**YOUR INSTRUCTIONS:** The complete set of records should be given again verbatim.

[Stored entries]
-------------------------

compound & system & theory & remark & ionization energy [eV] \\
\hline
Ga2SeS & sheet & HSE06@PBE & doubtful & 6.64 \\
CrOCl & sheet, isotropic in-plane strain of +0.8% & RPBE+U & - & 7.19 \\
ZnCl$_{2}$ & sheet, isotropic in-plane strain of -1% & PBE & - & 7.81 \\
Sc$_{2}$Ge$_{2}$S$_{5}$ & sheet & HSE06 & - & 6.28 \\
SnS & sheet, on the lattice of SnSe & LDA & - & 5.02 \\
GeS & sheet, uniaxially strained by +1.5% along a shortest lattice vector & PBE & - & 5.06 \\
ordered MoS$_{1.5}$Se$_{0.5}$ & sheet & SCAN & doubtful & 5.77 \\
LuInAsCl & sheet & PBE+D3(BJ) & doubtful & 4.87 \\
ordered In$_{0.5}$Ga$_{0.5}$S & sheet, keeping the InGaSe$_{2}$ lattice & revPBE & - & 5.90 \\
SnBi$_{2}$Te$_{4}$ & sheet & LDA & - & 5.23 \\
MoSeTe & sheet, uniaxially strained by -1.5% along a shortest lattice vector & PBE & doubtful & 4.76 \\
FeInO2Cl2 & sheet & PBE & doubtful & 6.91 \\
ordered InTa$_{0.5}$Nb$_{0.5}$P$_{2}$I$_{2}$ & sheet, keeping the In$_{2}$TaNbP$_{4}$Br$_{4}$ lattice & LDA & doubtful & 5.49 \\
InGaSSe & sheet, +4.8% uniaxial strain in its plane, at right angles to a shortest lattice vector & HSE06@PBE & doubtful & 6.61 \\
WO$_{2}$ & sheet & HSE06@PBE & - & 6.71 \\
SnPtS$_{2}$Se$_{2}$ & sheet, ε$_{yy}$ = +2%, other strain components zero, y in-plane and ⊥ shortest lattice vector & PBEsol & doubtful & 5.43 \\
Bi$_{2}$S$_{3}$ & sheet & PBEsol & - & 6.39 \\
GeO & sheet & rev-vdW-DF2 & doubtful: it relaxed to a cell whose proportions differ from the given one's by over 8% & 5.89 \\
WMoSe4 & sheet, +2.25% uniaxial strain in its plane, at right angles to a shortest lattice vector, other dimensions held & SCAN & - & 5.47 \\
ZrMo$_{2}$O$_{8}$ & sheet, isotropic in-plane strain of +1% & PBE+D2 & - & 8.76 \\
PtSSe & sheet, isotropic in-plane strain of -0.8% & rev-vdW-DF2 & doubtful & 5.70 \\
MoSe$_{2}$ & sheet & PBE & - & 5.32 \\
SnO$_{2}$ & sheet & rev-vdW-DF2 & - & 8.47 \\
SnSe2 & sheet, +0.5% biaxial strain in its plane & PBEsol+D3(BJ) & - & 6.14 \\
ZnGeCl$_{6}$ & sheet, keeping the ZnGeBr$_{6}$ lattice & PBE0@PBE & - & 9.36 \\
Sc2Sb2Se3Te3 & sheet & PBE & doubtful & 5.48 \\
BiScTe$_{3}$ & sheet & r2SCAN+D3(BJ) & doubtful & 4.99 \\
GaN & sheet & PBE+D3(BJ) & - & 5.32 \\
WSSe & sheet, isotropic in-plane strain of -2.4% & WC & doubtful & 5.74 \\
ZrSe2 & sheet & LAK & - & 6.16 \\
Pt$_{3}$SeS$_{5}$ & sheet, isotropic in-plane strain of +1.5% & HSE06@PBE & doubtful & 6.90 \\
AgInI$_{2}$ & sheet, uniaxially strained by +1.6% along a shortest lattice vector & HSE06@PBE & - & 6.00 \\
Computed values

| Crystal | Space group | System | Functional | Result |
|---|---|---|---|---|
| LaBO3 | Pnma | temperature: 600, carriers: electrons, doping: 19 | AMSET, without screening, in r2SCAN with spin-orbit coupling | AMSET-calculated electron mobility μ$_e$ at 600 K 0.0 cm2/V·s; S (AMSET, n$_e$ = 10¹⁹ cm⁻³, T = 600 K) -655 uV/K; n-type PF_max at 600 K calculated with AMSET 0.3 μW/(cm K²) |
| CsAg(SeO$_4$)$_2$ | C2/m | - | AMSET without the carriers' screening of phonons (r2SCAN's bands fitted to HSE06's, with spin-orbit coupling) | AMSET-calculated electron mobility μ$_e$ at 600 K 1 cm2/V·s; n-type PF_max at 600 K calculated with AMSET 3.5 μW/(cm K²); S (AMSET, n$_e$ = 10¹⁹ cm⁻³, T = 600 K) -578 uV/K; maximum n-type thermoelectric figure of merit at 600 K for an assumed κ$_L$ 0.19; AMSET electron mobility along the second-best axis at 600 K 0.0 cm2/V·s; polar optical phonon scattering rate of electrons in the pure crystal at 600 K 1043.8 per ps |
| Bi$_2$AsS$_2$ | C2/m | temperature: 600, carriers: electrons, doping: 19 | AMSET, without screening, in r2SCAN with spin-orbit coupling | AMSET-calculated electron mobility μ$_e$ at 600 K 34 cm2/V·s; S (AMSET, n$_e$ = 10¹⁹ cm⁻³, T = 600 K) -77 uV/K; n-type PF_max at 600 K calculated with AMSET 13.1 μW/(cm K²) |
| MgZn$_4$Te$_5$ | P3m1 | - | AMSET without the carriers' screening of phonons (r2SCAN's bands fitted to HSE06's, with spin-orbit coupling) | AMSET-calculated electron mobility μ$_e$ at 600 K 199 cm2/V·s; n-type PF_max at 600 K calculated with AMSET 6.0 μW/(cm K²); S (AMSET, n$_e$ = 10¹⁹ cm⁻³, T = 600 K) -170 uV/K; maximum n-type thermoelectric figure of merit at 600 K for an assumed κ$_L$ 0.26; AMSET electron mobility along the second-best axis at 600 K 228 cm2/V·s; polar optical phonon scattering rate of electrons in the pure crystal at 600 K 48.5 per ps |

-------------------------

**ANSWER TO THIS PROBLEM:**
compound & system & theory & remark & ionization energy [eV] \\
\hline
Ga2SeS & sheet & HSE06@PBE & doubtful & 6.64 \\
CrOCl & sheet, isotropic in-plane strain of +0.8% & RPBE+U & - & 7.19 \\
ZnCl$_{2}$ & sheet, isotropic in-plane strain of -1% & PBE & - & 7.81 \\
Sc$_{2}$Ge$_{2}$S$_{5}$ & sheet & HSE06 & - & 6.28 \\
SnS & sheet, on the lattice of SnSe & LDA & - & 5.02 \\
GeS & sheet, uniaxially strained by +1.5% along a shortest lattice vector & PBE & - & 5.06 \\
ordered MoS$_{1.5}$Se$_{0.5}$ & sheet & SCAN & doubtful & 5.77 \\
LuInAsCl & sheet & PBE+D3(BJ) & doubtful & 4.87 \\
ordered In$_{0.5}$Ga$_{0.5}$S & sheet, keeping the InGaSe$_{2}$ lattice & revPBE & - & 5.90 \\
SnBi$_{2}$Te$_{4}$ & sheet & LDA & - & 5.23 \\
MoSeTe & sheet, uniaxially strained by -1.5% along a shortest lattice vector & PBE & doubtful & 4.76 \\
FeInO2Cl2 & sheet & PBE & doubtful & 6.91 \\
ordered InTa$_{0.5}$Nb$_{0.5}$P$_{2}$I$_{2}$ & sheet, keeping the In$_{2}$TaNbP$_{4}$Br$_{4}$ lattice & LDA & doubtful & 5.49 \\
InGaSSe & sheet, +4.8% uniaxial strain in its plane, at right angles to a shortest lattice vector & HSE06@PBE & doubtful & 6.61 \\
WO$_{2}$ & sheet & HSE06@PBE & - & 6.71 \\
SnPtS$_{2}$Se$_{2}$ & sheet, ε$_{yy}$ = +2%, other strain components zero, y in-plane and ⊥ shortest lattice vector & PBEsol & doubtful & 5.43 \\
Bi$_{2}$S$_{3}$ & sheet & PBEsol & - & 6.39 \\
GeO & sheet & rev-vdW-DF2 & doubtful: it relaxed to a cell whose proportions differ from the given one's by over 8% & 5.89 \\
WMoSe4 & sheet, +2.25% uniaxial strain in its plane, at right angles to a shortest lattice vector, other dimensions held & SCAN & - & 5.47 \\
ZrMo$_{2}$O$_{8}$ & sheet, isotropic in-plane strain of +1% & PBE+D2 & - & 8.76 \\
PtSSe & sheet, isotropic in-plane strain of -0.8% & rev-vdW-DF2 & doubtful & 5.70 \\
MoSe$_{2}$ & sheet & PBE & - & 5.32 \\
SnO$_{2}$ & sheet & rev-vdW-DF2 & - & 8.47 \\
SnSe2 & sheet, +0.5% biaxial strain in its plane & PBEsol+D3(BJ) & - & 6.14 \\
ZnGeCl$_{6}$ & sheet, keeping the ZnGeBr$_{6}$ lattice & PBE0@PBE & - & 9.36 \\
Sc2Sb2Se3Te3 & sheet & PBE & doubtful & 5.48 \\
BiScTe$_{3}$ & sheet & r2SCAN+D3(BJ) & doubtful & 4.99 \\
GaN & sheet & PBE+D3(BJ) & - & 5.32 \\
WSSe & sheet, isotropic in-plane strain of -2.4% & WC & doubtful & 5.74 \\
ZrSe2 & sheet & LAK & - & 6.16 \\
Pt$_{3}$SeS$_{5}$ & sheet, isotropic in-plane strain of +1.5% & HSE06@PBE & doubtful & 6.90 \\
AgInI$_{2}$ & sheet, uniaxially strained by +1.6% along a shortest lattice vector & HSE06@PBE & - & 6.00 \\
Computed values

| Crystal | Space group | System | Functional | Result |
|---|---|---|---|---|
| LaBO3 | Pnma | temperature: 600, carriers: electrons, doping: 19 | AMSET, without screening, in r2SCAN with spin-orbit coupling | AMSET-calculated electron mobility μ$_e$ at 600 K 0.0 cm2/V·s; S (AMSET, n$_e$ = 10¹⁹ cm⁻³, T = 600 K) -655 uV/K; n-type PF_max at 600 K calculated with AMSET 0.3 μW/(cm K²) |
| CsAg(SeO$_4$)$_2$ | C2/m | - | AMSET without the carriers' screening of phonons (r2SCAN's bands fitted to HSE06's, with spin-orbit coupling) | AMSET-calculated electron mobility μ$_e$ at 600 K 1 cm2/V·s; n-type PF_max at 600 K calculated with AMSET 3.5 μW/(cm K²); S (AMSET, n$_e$ = 10¹⁹ cm⁻³, T = 600 K) -578 uV/K; maximum n-type thermoelectric figure of merit at 600 K for an assumed κ$_L$ 0.19; AMSET electron mobility along the second-best axis at 600 K 0.0 cm2/V·s; polar optical phonon scattering rate of electrons in the pure crystal at 600 K 1043.8 per ps |
| Bi$_2$AsS$_2$ | C2/m | temperature: 600, carriers: electrons, doping: 19 | AMSET, without screening, in r2SCAN with spin-orbit coupling | AMSET-calculated electron mobility μ$_e$ at 600 K 34 cm2/V·s; S (AMSET, n$_e$ = 10¹⁹ cm⁻³, T = 600 K) -77 uV/K; n-type PF_max at 600 K calculated with AMSET 13.1 μW/(cm K²) |
| MgZn$_4$Te$_5$ | P3m1 | - | AMSET without the carriers' screening of phonons (r2SCAN's bands fitted to HSE06's, with spin-orbit coupling) | AMSET-calculated electron mobility μ$_e$ at 600 K 199 cm2/V·s; n-type PF_max at 600 K calculated with AMSET 6.0 μW/(cm K²); S (AMSET, n$_e$ = 10¹⁹ cm⁻³, T = 600 K) -170 uV/K; maximum n-type thermoelectric figure of merit at 600 K for an assumed κ$_L$ 0.26; AMSET electron mobility along the second-best axis at 600 K 228 cm2/V·s; polar optical phonon scattering rate of electrons in the pure crystal at 600 K 48.5 per ps |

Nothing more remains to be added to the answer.